Take each line of the records below that contains the string "properties" and copy it.

Stored data
[Start of Attachment]

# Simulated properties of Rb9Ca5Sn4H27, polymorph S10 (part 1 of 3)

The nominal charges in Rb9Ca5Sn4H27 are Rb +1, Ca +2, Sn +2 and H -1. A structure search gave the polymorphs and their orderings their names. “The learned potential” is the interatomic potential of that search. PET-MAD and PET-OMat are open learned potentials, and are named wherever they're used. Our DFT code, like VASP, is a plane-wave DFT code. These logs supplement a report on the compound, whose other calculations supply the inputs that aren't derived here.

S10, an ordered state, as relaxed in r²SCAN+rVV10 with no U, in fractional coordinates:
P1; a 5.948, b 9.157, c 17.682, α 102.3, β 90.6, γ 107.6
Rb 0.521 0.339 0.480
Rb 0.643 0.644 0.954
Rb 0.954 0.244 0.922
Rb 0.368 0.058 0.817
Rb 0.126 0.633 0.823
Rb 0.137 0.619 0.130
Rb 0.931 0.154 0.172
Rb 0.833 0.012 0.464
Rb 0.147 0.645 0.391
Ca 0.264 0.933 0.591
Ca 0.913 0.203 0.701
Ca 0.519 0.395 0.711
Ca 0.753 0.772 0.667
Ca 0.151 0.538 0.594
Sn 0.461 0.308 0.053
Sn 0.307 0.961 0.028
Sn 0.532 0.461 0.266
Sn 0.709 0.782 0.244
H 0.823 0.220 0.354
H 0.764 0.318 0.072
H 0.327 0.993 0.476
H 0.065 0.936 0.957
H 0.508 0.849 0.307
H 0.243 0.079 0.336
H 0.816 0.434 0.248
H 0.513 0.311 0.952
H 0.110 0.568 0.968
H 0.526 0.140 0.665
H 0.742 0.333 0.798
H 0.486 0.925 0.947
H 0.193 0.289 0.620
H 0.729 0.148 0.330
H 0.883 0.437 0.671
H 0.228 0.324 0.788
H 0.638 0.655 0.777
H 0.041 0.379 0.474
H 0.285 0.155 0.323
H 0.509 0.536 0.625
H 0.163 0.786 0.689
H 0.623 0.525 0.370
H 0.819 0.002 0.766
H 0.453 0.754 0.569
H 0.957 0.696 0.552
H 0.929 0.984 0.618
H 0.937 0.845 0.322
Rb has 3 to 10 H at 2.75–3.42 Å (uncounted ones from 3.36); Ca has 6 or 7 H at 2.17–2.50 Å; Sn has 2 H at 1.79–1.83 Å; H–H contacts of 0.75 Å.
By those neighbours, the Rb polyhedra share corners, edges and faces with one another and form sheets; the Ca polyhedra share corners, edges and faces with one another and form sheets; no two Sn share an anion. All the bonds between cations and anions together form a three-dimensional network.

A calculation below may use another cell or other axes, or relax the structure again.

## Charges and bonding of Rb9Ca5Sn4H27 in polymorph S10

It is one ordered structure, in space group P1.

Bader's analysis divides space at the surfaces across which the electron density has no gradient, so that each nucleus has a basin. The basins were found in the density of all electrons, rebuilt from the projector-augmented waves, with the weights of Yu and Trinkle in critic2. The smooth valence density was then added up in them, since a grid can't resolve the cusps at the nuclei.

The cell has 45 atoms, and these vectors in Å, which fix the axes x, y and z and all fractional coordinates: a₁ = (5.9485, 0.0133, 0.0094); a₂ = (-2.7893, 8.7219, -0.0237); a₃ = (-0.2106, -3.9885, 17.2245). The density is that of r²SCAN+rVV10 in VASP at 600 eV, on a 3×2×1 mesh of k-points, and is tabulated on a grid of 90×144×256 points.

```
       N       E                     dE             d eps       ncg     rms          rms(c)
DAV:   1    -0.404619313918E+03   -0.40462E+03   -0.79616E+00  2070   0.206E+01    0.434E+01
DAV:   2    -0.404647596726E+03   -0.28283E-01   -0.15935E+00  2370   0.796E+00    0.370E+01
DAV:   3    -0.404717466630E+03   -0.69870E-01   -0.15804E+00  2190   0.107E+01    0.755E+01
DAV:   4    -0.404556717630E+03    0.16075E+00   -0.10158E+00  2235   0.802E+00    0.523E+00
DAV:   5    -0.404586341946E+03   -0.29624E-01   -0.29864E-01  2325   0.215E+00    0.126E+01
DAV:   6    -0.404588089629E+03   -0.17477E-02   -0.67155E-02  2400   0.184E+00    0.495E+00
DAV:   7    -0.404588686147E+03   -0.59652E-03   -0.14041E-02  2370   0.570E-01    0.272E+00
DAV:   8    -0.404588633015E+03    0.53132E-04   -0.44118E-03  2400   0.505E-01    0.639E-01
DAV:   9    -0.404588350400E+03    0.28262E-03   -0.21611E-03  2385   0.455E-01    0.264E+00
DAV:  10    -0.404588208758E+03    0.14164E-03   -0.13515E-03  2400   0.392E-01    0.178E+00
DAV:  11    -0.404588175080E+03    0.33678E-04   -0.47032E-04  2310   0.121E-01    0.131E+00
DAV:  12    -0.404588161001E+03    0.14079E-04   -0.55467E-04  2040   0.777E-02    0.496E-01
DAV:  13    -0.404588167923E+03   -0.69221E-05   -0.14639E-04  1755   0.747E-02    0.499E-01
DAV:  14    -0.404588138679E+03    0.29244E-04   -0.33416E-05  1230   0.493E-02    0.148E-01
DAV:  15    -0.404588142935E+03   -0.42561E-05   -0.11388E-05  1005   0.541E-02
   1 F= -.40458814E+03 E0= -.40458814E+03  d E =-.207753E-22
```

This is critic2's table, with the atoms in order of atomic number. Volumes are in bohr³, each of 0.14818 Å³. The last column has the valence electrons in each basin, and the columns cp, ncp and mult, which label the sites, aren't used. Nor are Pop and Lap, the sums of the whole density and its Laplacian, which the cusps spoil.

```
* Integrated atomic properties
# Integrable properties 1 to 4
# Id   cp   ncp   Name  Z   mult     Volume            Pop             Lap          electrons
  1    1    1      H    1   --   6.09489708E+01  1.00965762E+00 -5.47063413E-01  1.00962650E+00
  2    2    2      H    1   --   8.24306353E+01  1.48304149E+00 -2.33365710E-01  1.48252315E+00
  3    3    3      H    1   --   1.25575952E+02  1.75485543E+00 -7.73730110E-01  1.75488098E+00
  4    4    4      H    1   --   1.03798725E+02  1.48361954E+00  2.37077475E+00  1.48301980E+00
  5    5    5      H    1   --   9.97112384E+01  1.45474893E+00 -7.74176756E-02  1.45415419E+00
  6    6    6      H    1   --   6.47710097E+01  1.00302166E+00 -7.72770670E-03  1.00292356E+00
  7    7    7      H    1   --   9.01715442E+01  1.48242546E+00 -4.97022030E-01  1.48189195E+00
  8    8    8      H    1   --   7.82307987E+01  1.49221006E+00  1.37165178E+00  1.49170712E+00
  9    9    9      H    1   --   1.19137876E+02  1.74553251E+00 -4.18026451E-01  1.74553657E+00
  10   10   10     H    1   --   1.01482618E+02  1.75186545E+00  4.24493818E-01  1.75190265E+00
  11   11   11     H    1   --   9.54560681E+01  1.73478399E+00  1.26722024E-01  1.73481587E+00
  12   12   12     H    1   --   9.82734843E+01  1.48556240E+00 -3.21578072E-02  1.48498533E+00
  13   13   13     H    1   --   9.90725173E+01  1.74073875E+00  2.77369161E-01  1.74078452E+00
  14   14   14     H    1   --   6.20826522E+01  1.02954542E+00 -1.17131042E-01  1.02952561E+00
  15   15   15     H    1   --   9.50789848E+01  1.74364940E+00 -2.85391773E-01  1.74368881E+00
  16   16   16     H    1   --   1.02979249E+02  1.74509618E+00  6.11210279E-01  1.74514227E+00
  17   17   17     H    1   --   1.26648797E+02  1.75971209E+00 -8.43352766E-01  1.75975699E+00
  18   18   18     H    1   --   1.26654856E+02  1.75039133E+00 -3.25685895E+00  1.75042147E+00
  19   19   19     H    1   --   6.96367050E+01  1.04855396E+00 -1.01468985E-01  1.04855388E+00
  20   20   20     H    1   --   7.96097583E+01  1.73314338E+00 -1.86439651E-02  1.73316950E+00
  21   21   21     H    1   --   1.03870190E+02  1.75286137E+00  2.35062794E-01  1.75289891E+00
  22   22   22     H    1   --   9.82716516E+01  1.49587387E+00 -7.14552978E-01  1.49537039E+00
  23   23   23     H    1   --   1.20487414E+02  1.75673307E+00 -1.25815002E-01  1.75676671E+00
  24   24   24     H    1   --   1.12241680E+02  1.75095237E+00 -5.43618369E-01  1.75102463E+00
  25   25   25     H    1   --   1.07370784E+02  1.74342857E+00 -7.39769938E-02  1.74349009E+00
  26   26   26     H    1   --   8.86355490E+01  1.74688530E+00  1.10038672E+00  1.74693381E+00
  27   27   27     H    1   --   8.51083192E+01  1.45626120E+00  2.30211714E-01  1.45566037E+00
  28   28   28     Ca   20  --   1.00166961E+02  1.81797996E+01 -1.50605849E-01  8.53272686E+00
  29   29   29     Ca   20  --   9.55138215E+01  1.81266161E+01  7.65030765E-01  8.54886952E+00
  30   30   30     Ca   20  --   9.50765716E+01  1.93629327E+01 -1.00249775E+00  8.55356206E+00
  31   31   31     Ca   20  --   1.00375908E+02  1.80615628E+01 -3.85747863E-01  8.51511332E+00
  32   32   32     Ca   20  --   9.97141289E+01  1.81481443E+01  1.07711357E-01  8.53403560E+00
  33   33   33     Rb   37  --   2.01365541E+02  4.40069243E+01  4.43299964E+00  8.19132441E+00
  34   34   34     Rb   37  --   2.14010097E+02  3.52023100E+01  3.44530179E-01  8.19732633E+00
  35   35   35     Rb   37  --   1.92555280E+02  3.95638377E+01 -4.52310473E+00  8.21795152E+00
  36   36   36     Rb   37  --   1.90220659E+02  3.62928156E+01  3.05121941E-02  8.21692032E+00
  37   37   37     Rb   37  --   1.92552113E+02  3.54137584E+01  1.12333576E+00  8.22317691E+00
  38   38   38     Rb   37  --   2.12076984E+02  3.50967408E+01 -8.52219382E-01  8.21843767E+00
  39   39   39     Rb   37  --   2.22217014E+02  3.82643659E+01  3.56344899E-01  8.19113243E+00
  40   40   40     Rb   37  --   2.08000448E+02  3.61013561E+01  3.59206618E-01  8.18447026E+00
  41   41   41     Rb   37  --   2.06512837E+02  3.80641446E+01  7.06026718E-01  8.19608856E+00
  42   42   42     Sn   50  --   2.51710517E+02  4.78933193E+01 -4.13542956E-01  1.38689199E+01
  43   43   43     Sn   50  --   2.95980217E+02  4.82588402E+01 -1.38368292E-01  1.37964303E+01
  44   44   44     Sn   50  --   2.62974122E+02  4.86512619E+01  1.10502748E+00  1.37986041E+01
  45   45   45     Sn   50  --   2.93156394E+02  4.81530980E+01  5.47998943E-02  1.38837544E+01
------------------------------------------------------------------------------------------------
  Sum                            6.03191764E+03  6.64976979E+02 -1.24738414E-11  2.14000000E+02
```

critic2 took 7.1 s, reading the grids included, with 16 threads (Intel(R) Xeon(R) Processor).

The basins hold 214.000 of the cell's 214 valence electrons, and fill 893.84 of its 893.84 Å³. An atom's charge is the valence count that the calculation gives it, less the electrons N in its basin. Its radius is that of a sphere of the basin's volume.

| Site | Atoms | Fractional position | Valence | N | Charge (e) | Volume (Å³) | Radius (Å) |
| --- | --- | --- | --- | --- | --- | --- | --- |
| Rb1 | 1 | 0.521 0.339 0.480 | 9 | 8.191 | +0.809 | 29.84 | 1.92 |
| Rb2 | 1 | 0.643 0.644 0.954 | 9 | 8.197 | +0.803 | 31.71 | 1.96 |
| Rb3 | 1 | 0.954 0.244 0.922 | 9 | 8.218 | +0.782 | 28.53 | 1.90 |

[End of Attachment]

▶ **Written solution**:
# Simulated properties of Rb9Ca5Sn4H27, polymorph S10 (part 1 of 3)
* Integrated atomic properties
# Integrable properties 1 to 4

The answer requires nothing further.